*Problem details:* Could you print exactly the lines of the listing below, starting at the line that has "GaZr6N3 & P21/m" and ending at the line that has "In3AsS2 & Pmma", and only those lines?

*Given data:*
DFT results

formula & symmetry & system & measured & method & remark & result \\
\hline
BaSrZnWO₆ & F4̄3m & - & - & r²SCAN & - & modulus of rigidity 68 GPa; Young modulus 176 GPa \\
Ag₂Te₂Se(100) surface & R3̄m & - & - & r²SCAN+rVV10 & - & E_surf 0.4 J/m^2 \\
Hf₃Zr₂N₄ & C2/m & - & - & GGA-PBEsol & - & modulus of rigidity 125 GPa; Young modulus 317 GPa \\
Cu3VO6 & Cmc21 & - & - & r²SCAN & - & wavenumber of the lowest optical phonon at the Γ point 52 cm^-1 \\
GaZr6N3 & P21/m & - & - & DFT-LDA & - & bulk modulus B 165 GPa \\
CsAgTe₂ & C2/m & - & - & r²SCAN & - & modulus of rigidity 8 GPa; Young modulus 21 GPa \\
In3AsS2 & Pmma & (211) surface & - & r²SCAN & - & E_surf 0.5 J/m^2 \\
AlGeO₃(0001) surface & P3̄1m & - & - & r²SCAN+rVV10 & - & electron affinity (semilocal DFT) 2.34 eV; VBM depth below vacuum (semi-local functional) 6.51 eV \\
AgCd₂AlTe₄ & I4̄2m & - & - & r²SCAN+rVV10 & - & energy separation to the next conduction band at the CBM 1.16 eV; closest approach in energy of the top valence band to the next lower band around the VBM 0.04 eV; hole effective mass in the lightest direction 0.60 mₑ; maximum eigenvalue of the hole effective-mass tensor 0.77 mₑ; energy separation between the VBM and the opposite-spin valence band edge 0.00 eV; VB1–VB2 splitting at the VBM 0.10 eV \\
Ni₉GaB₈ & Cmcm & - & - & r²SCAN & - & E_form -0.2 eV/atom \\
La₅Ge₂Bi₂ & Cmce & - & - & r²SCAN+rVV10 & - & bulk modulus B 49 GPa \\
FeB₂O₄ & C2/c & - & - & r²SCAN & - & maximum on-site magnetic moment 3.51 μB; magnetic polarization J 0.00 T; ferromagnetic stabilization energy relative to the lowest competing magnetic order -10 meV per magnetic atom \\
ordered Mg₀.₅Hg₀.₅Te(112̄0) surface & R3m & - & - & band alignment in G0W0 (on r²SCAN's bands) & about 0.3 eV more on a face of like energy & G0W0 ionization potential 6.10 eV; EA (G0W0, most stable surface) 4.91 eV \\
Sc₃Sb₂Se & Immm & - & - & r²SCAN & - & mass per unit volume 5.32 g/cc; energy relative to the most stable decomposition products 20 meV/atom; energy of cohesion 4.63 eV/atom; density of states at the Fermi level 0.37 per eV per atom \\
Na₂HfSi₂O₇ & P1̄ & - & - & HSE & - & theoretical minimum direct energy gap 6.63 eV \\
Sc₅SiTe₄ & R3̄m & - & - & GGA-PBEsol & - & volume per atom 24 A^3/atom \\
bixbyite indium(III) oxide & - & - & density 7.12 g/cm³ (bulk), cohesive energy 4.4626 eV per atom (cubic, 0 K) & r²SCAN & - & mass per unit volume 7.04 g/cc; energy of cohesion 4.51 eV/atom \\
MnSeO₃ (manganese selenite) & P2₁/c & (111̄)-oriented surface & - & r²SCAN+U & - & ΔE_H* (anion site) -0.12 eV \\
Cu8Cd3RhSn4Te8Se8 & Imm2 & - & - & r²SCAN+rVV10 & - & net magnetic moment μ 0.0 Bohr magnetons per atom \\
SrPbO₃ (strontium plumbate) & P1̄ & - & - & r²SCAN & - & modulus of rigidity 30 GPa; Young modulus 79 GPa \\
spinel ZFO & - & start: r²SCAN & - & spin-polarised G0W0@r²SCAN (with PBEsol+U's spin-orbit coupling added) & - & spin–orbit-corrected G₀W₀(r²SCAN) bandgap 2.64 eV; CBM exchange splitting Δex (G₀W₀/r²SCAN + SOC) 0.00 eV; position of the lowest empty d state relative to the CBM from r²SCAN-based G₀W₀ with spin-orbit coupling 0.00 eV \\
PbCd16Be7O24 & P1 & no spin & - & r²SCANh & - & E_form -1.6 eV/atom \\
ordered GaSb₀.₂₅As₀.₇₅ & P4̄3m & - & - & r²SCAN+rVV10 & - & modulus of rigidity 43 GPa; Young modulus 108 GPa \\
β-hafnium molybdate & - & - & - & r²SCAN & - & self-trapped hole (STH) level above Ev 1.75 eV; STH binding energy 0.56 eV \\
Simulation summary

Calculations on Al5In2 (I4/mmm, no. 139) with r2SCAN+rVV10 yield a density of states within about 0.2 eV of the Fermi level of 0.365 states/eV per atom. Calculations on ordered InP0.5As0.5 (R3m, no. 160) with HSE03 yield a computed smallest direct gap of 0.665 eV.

*Result for this task:*
GaZr6N3 & P21/m & - & - & DFT-LDA & - & bulk modulus B 165 GPa \\
CsAgTe₂ & C2/m & - & - & r²SCAN & - & modulus of rigidity 8 GPa; Young modulus 21 GPa \\
In3AsS2 & Pmma & (211) surface & - & r²SCAN & - & E_surf 0.5 J/m^2 \\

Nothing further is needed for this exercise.